• Work required:
In the records that come next, find every line with "orthorhombic". Return those lines.

• Record excerpts:

{"formula": "orthorhombic Ca2Si", "sg": "Pnma, orthorhombic", "case": "point defect Ba_Ca", "xc": "ML-HSE06", "remark": "further charges may be stable", "transition level above valence band (+1/0) [eV]": 0.01}
{"formula": "CaWO4(001)/RuIn3(101)", "xc": "ML-r2SCAN+rVV10 with HSE06 band edges", "valence offset (film less substrate) [eV]": -4.51}
{"formula": "ZnTe/Hg0.125Cd0.875S0.125Te0.875 on CdTe(001)", "xc": "ML-HSE06 with spin–orbit coupling", "remark": "this method failed a lab check", "hole barrier from the first layer into the second [eV]": 0.17}
{"formula": "orthorhombic Ba3Y2ZrWO16", "sg": "Pmm2, orthorhombic", "xc": "ML-PBEsol+U", "static dielectric constant": 15.9}
{"formula": "tetragonal Na2ThSiS6", "sg": "I-42d, tetragonal", "case": "point defect V_Th^{×}, Th-rich conditions", "xc": "ML-r²SCAN", "formation energy [eV]": 9.37}
{"formula": "CsKAgP", "sg": "P21/m", "xc": "ML-r2SCAN+rVV10", "hole mass [m_e]": 2.82}
{"formula": "Pt2TcO6", "sg": "P-31m", "case": "(0001) surface, from the bulk band edges", "xc": "ML-HSE06", "ionization energy [eV]": 7.21}
{"formula": "amorphous Ta0.51Si0.31La0.18O2.17", "xc": "an ML model of a learned potential", "density [g/cm³]": 5.64}
{"formula": "Nb4V12Se5S15", "sg": "Pnma", "xc": "ML-r²SCAN", "formation energy [eV per atom]": -1.21}
{"formula": "Na3Cu3O4", "sg": "P21/m", "xc": "ML-r2SCAN+U and HSE06", "static dielectric constant": 8.1}
{"formula": "HfTe2(0001)/ZnPdF6(01-12) interface", "xc": "ML-r2SCAN+rVV10 with HSE06 band edges", "remark": "this method failed a lab check", "electron barrier [eV]": 0.49}
{"formula": "HgBeO2", "sg": "I-42d", "xc": "ML-r2SCAN+rVV10", "formation energy [eV per atom]": -1.63}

Estimates, from a fitted model

Columns: ML-estimated highest Γ-point phonon frequency [cm-1]; ML-estimated volume per atom [Å³]
ZnSe0.3S0.7 (F-43m, cubic): 304, 20.6
Ba3MgNb2S9: 448, 23.9
Ca3Ag4Mo2WO12: 824, 13.61
Cs3BiSe3: 185, 41.4
Si0.88Ge0.12: 514, 20.3
FeCuTeO (P4/nmm, tetragonal): 525, 17.59
Sb0.85Bi0.15Br5: 263, 36.2
Er2Pb2O7: 679, 13.42
NdB2SbO6: 1250, 12.24
Li2Mn3InO8: 654, 10.11
KAs(SiO3)3: 1160, 13.80
Cs2NaGa(CN)6: 2067, 21.9
TlVSi3O9 (P-6c2, hexagonal): 1180, 14.01
Sr4Al3O10: 736, 12.66
C6N2Cl2O5: 2245, 14.12
ZnNi2S4 (I41/amd): 381, 16.22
Machine-learning estimates for possibly hypothetical materials:

Calculations on Ac2MoO5 (space group Pnma) with ML-r2SCAN yield a hole effective mass of 4.7 m₀.
Calculations on K2TlPaF8 (space group I-4m2) with ML-r2SCAN yield a hole effective mass of 3.6 m₀.
Calculations on Ba2Mn3V4O16 (space group P2/c) with ML-r2SCAN, quasi-harmonic to first order yield a mean linear thermal expansion coefficient at 300 K from r2SCAN of 8.4 10⁻⁶/K.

• Result of the exercise:
{"formula": "orthorhombic Ca2Si", "sg": "Pnma, orthorhombic", "case": "point defect Ba_Ca", "xc": "ML-HSE06", "remark": "further charges may be stable", "transition level above valence band (+1/0) [eV]": 0.01}
{"formula": "orthorhombic Ba3Y2ZrWO16", "sg": "Pmm2, orthorhombic", "xc": "ML-PBEsol+U", "static dielectric constant": 15.9}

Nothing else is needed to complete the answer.